* TO DO *
Go to the line containing "DFT results" in the records below and print it and every following line exactly, on through the line containing "Mg₂ZrTi (space group", then stop.

* AVAILABLE DATA *

-- Opening Marker --

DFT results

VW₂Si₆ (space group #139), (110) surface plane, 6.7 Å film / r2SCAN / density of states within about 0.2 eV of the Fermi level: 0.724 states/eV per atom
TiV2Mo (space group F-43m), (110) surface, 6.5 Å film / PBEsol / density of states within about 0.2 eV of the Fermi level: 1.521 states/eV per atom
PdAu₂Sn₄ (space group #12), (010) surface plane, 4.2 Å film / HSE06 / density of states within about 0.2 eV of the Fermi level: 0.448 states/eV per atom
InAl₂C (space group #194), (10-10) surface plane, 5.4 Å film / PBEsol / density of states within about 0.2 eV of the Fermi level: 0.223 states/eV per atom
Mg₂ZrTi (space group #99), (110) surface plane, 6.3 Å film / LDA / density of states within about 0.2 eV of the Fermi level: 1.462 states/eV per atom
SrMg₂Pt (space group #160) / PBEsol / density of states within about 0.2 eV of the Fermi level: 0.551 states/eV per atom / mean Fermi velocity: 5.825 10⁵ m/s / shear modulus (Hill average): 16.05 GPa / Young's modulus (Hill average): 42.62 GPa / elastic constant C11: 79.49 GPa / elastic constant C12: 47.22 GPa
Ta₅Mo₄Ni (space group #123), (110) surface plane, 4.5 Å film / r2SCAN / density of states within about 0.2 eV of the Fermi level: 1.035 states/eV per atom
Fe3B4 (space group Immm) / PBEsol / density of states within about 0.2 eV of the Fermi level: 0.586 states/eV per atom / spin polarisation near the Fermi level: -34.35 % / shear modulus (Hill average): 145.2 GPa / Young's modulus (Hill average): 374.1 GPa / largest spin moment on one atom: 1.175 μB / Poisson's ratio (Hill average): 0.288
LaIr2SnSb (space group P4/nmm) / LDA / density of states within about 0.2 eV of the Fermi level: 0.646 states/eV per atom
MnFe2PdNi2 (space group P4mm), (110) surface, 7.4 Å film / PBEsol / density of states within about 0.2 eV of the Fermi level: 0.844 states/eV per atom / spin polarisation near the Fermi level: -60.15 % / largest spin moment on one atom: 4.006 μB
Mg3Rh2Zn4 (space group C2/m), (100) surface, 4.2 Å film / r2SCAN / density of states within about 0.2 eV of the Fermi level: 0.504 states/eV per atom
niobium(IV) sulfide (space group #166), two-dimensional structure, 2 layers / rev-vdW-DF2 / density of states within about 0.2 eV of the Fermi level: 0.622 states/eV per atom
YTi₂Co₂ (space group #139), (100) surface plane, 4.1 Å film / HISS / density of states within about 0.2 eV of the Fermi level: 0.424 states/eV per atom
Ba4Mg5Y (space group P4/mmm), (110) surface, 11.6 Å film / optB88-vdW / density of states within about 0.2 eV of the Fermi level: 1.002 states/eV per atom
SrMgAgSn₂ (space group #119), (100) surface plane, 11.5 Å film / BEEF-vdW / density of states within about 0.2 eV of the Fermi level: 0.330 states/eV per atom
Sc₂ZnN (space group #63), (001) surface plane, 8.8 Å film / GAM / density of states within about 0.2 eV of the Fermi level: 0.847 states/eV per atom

-- Closing Marker --
-- Opening Marker --

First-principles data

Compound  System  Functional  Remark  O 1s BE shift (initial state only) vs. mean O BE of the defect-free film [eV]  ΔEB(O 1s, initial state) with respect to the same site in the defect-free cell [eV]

-- Closing Marker --

* WORKED SOLUTION *
DFT results

VW₂Si₆ (space group #139), (110) surface plane, 6.7 Å film / r2SCAN / density of states within about 0.2 eV of the Fermi level: 0.724 states/eV per atom
TiV2Mo (space group F-43m), (110) surface, 6.5 Å film / PBEsol / density of states within about 0.2 eV of the Fermi level: 1.521 states/eV per atom
PdAu₂Sn₄ (space group #12), (010) surface plane, 4.2 Å film / HSE06 / density of states within about 0.2 eV of the Fermi level: 0.448 states/eV per atom
InAl₂C (space group #194), (10-10) surface plane, 5.4 Å film / PBEsol / density of states within about 0.2 eV of the Fermi level: 0.223 states/eV per atom
Mg₂ZrTi (space group #99), (110) surface plane, 6.3 Å film / LDA / density of states within about 0.2 eV of the Fermi level: 1.462 states/eV per atom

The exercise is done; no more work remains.